YOUR GOAL
Print all entries word for word.

■ ■ ■ ■

formula & symmetry & case & theory & remark & result \\
\hline
In0.3125Al0.6875P/Al0.875Ga0.125As on GaP(001) & - & - & ML-HSE06 with spin–orbit coupling & this method failed a lab check & electron barrier from the first layer into the second 0.05 eV \\
Ta8Te3S12O & I4/mcm, no. 140 & - & ML-r2SCAN+rVV10, quasi-harmonic to first order & - & mean linear thermal expansion at 300 K by r2SCAN 10.8 10⁻⁶/K \\
Ba4InSbO8 & Cmmm, no. 65 & neutral indium vacancy, under indium-rich conditions & ML-r²SCAN & - & formation energy 7.69 eV \\
Sc12Be2Al3Co3B19 & Cmm2, no. 35 & - & ML-r²SCAN & - & formation energy -0.73 eV/atom \\
Pnma TiSi(110) on Fd-3m C(110), coincidence cell 3 & - & - & ML-r2SCAN+rVV10 & this method failed a lab check & work of separation 3.66 J/m² \\
W & Pm-3n & dilute Sr solute & ML-r²SCAN & - & heat of solution from its element 6.52 eV \\
molybdenum ditelluride & R3m, no. 160 & tellurium antisite on the molybdenum site, growth conditions giving the lowest defect formation energy & ML-r2SCAN+rVV10 with HSE06 band edges & further charges may be stable & formation energy with Fermi level in mid gap 3.02 eV \\
ZnIn6NiBi12 & P4/mmm & - & ML-r2SCAN+rVV10 & - & shear modulus 9.8 GPa \\
a-Sm0.8Ta0.2O1.7/GaN insulator-semiconductor interface & - & - & ML-r2SCAN with hybrid band edges & a learned potential made the glass; this method failed a lab check; 4f levels left out & electron barrier 1.53 eV \\
Ag7Zn2Al3 & P2/m, no. 10 & - & ML-r²SCAN & - & plasma frequency 6.35 eV \\
KGaSiS4 & R3, no. 146 & - & ML-r²SCAN & - & bulk modulus 21.2 GPa \\
Eu2H2IBr & P4mm & - & ML-HSE & - & electronic permittivity 4.38 \\
monolayer WSe2 on In(101) & - & - & ML-r2SCAN+rVV10 with HSE06 band edges & this method failed a lab check & electron barrier 0.52 eV \\
glassy Se-S-Ge (28 at.% S and 27 at.% Ge, balance Se) & - & - & ML-r2SCAN+rVV10 & a learned potential made the glass & Young's modulus 13.2 GPa \\
amorphous SiO2/HfO2 with an oxide layer of 75% Mg and 25% Y & - & - & ML-r²SCAN & a learned potential made the glass; this method failed a lab check; the HfO2 is largely crystalline & threshold shift -0.366 V \\
K3Sr9Ni2C16 & P21, no. 4 & - & ML-HSE & - & predicted band gap 0.35 eV \\
IrGa/GaP(001) interface & - & - & ML-r2SCAN with HSE06 band edges & this method failed a lab check & electron barrier 1.22 eV \\
Sr3Y2Ga5Cu3Ni2P10 & R-3m, no. 166 & temperature: 300 & ML-r2SCAN+rVV10 & - & mean lattice thermal conductivity with one isotope of each element at 300 K by the Boltzmann equation in r2SCAN 4.1 W/(m K) \\
F-43m NbRuSb(110) on I4/mmm Ca4P2O(001) & - & - & ML-r2SCAN+rVV10 with HSE06 band edges & - & valence offset (film less substrate) 1.11 eV \\
Cd5Sn2Au2Br4O6 & R-3m & - & ML-r2SCAN+rVV10 & - & hole mass 1.58 m_e \\
TiYN & Pmn21, no. 31 & - & ML-r²SCAN & - & predicted band gap 0.00 eV \\
CsPbYI6 (0001) surface & P312, no. 149 & from the bulk band edges & ML-HSE & - & ionization energy 5.85 eV \\
BeIn2Te4 & P63mc, no. 186 & - & ML-r²SCAN & - & mean lattice thermal conductivity with one isotope of each element at 300 K by the Boltzmann equation in r2SCAN 3.23 W/(m K) \\
Ca4PbO6 & R-3c & (11-20) surface & ML-r²SCAN & - & surface energy 0.86 J/m2 \\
{"compound": "Li3Zn4SbS8", "space_group": "#81", "method": "ML-r²SCAN", "electronic part of the relative permittivity at the r²SCAN level": 5.3}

Estimates, from a fitted model

compound | ML-estimated modulus of rigidity [GPa]
Rh₆SnY₁₂ is 22.1
Ga₇Ir₃ is 69
ZrGaNi is 78
CuI2 is 8.8
F₂Te is 14.3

■ ■ ■ ■

THE COMPLETED TASK
formula & symmetry & case & theory & remark & result \\
\hline
In0.3125Al0.6875P/Al0.875Ga0.125As on GaP(001) & - & - & ML-HSE06 with spin–orbit coupling & this method failed a lab check & electron barrier from the first layer into the second 0.05 eV \\
Ta8Te3S12O & I4/mcm, no. 140 & - & ML-r2SCAN+rVV10, quasi-harmonic to first order & - & mean linear thermal expansion at 300 K by r2SCAN 10.8 10⁻⁶/K \\
Ba4InSbO8 & Cmmm, no. 65 & neutral indium vacancy, under indium-rich conditions & ML-r²SCAN & - & formation energy 7.69 eV \\
Sc12Be2Al3Co3B19 & Cmm2, no. 35 & - & ML-r²SCAN & - & formation energy -0.73 eV/atom \\
Pnma TiSi(110) on Fd-3m C(110), coincidence cell 3 & - & - & ML-r2SCAN+rVV10 & this method failed a lab check & work of separation 3.66 J/m² \\
W & Pm-3n & dilute Sr solute & ML-r²SCAN & - & heat of solution from its element 6.52 eV \\
molybdenum ditelluride & R3m, no. 160 & tellurium antisite on the molybdenum site, growth conditions giving the lowest defect formation energy & ML-r2SCAN+rVV10 with HSE06 band edges & further charges may be stable & formation energy with Fermi level in mid gap 3.02 eV \\
ZnIn6NiBi12 & P4/mmm & - & ML-r2SCAN+rVV10 & - & shear modulus 9.8 GPa \\
a-Sm0.8Ta0.2O1.7/GaN insulator-semiconductor interface & - & - & ML-r2SCAN with hybrid band edges & a learned potential made the glass; this method failed a lab check; 4f levels left out & electron barrier 1.53 eV \\
Ag7Zn2Al3 & P2/m, no. 10 & - & ML-r²SCAN & - & plasma frequency 6.35 eV \\
KGaSiS4 & R3, no. 146 & - & ML-r²SCAN & - & bulk modulus 21.2 GPa \\
Eu2H2IBr & P4mm & - & ML-HSE & - & electronic permittivity 4.38 \\
monolayer WSe2 on In(101) & - & - & ML-r2SCAN+rVV10 with HSE06 band edges & this method failed a lab check & electron barrier 0.52 eV \\
glassy Se-S-Ge (28 at.% S and 27 at.% Ge, balance Se) & - & - & ML-r2SCAN+rVV10 & a learned potential made the glass & Young's modulus 13.2 GPa \\
amorphous SiO2/HfO2 with an oxide layer of 75% Mg and 25% Y & - & - & ML-r²SCAN & a learned potential made the glass; this method failed a lab check; the HfO2 is largely crystalline & threshold shift -0.366 V \\
K3Sr9Ni2C16 & P21, no. 4 & - & ML-HSE & - & predicted band gap 0.35 eV \\
IrGa/GaP(001) interface & - & - & ML-r2SCAN with HSE06 band edges & this method failed a lab check & electron barrier 1.22 eV \\
Sr3Y2Ga5Cu3Ni2P10 & R-3m, no. 166 & temperature: 300 & ML-r2SCAN+rVV10 & - & mean lattice thermal conductivity with one isotope of each element at 300 K by the Boltzmann equation in r2SCAN 4.1 W/(m K) \\
F-43m NbRuSb(110) on I4/mmm Ca4P2O(001) & - & - & ML-r2SCAN+rVV10 with HSE06 band edges & - & valence offset (film less substrate) 1.11 eV \\
Cd5Sn2Au2Br4O6 & R-3m & - & ML-r2SCAN+rVV10 & - & hole mass 1.58 m_e \\
TiYN & Pmn21, no. 31 & - & ML-r²SCAN & - & predicted band gap 0.00 eV \\
CsPbYI6 (0001) surface & P312, no. 149 & from the bulk band edges & ML-HSE & - & ionization energy 5.85 eV \\
BeIn2Te4 & P63mc, no. 186 & - & ML-r²SCAN & - & mean lattice thermal conductivity with one isotope of each element at 300 K by the Boltzmann equation in r2SCAN 3.23 W/(m K) \\
Ca4PbO6 & R-3c & (11-20) surface & ML-r²SCAN & - & surface energy 0.86 J/m2 \\
{"compound": "Li3Zn4SbS8", "space_group": "#81", "method": "ML-r²SCAN", "electronic part of the relative permittivity at the r²SCAN level": 5.3}

Estimates, from a fitted model

compound | ML-estimated modulus of rigidity [GPa]
Rh₆SnY₁₂ is 22.1
Ga₇Ir₃ is 69
ZrGaNi is 78
CuI2 is 8.8
F₂Te is 14.3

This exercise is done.